Retype each line exactly as it stands, beginning at the first line of the material and finishing with the line that contains "junction between ZnSe".

(Data excerpts)
*** Block opens ***

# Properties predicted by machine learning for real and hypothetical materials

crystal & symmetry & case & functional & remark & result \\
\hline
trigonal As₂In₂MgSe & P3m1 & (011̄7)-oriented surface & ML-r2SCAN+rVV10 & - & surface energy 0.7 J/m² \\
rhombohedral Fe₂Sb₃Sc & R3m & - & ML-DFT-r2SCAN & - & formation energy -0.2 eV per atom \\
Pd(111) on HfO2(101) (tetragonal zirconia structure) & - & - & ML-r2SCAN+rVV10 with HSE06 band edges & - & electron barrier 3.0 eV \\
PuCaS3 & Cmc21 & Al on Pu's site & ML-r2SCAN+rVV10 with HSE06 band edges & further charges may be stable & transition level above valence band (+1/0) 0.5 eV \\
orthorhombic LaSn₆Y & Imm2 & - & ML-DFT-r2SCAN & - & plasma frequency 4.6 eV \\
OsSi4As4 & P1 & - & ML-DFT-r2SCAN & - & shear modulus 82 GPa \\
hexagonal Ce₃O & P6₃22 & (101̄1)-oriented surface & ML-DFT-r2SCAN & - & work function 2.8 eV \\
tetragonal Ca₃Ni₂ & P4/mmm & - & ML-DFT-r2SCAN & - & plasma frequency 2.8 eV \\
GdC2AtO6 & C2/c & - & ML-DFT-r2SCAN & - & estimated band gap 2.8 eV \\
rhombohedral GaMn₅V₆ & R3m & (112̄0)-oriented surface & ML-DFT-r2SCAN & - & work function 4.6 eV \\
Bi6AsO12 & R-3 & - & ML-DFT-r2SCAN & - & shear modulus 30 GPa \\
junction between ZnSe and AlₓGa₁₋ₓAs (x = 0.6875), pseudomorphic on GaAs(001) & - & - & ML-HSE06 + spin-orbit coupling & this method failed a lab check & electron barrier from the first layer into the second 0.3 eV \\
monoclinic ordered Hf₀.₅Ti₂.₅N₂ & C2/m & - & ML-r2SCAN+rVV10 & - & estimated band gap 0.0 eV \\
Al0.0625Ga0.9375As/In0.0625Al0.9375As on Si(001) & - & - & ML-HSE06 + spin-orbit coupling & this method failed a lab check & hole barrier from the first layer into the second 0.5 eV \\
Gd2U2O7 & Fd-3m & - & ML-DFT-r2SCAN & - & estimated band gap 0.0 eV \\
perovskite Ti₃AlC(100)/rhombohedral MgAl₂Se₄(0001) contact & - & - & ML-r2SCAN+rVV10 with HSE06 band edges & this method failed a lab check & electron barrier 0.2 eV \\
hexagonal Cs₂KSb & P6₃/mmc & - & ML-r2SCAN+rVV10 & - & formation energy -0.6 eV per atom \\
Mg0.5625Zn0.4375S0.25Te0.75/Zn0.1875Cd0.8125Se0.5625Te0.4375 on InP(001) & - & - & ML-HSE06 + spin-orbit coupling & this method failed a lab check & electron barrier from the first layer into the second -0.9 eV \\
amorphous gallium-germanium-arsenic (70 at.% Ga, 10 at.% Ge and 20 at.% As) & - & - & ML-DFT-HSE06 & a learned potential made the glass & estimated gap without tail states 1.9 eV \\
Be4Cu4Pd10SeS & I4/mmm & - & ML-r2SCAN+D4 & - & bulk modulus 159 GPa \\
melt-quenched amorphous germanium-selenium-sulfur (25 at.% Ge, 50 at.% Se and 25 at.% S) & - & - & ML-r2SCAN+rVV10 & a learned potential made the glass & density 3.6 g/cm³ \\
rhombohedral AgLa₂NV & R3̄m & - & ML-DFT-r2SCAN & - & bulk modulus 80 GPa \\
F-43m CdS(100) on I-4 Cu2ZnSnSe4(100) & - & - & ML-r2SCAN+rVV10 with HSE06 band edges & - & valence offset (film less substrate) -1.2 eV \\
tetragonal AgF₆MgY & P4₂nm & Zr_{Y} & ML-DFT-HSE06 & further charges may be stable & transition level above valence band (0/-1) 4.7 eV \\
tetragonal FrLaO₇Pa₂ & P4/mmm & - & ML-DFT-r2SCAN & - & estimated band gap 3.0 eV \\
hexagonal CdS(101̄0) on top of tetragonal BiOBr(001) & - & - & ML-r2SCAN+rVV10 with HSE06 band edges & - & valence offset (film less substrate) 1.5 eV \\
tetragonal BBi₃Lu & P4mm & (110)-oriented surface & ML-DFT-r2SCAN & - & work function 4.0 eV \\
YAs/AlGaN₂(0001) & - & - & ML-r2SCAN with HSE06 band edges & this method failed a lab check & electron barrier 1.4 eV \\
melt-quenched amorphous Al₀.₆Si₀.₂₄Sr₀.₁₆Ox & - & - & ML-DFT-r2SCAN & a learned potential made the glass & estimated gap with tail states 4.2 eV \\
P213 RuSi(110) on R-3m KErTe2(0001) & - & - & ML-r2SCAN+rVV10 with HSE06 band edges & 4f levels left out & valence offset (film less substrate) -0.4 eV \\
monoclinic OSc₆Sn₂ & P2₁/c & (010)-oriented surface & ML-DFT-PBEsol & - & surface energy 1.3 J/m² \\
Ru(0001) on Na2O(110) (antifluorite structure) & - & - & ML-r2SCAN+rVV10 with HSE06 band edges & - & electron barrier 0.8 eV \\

*** Block closes ***

(Exercise answer)
# Properties predicted by machine learning for real and hypothetical materials

crystal & symmetry & case & functional & remark & result \\
\hline
trigonal As₂In₂MgSe & P3m1 & (011̄7)-oriented surface & ML-r2SCAN+rVV10 & - & surface energy 0.7 J/m² \\
rhombohedral Fe₂Sb₃Sc & R3m & - & ML-DFT-r2SCAN & - & formation energy -0.2 eV per atom \\
Pd(111) on HfO2(101) (tetragonal zirconia structure) & - & - & ML-r2SCAN+rVV10 with HSE06 band edges & - & electron barrier 3.0 eV \\
PuCaS3 & Cmc21 & Al on Pu's site & ML-r2SCAN+rVV10 with HSE06 band edges & further charges may be stable & transition level above valence band (+1/0) 0.5 eV \\
orthorhombic LaSn₆Y & Imm2 & - & ML-DFT-r2SCAN & - & plasma frequency 4.6 eV \\
OsSi4As4 & P1 & - & ML-DFT-r2SCAN & - & shear modulus 82 GPa \\
hexagonal Ce₃O & P6₃22 & (101̄1)-oriented surface & ML-DFT-r2SCAN & - & work function 2.8 eV \\
tetragonal Ca₃Ni₂ & P4/mmm & - & ML-DFT-r2SCAN & - & plasma frequency 2.8 eV \\
GdC2AtO6 & C2/c & - & ML-DFT-r2SCAN & - & estimated band gap 2.8 eV \\
rhombohedral GaMn₅V₆ & R3m & (112̄0)-oriented surface & ML-DFT-r2SCAN & - & work function 4.6 eV \\
Bi6AsO12 & R-3 & - & ML-DFT-r2SCAN & - & shear modulus 30 GPa \\
junction between ZnSe and AlₓGa₁₋ₓAs (x = 0.6875), pseudomorphic on GaAs(001) & - & - & ML-HSE06 + spin-orbit coupling & this method failed a lab check & electron barrier from the first layer into the second 0.3 eV \\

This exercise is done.